▶ [Requirement] For the word "facet", give the number of lines in these entries that contain it, with nothing else.

▶ [The data]
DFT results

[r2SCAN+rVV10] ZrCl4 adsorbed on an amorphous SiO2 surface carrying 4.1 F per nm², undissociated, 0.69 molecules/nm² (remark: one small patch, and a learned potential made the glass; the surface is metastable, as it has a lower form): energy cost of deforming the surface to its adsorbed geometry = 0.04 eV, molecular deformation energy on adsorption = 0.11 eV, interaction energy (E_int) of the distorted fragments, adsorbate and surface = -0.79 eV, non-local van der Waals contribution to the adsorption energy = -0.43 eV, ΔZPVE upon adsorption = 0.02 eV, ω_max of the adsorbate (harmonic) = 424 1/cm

...

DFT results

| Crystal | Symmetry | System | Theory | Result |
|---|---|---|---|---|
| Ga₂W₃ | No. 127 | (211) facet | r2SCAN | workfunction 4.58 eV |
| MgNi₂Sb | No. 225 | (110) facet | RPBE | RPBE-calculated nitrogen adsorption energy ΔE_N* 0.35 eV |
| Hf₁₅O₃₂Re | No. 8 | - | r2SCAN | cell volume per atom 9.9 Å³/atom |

▶ [Response to this exercise] 2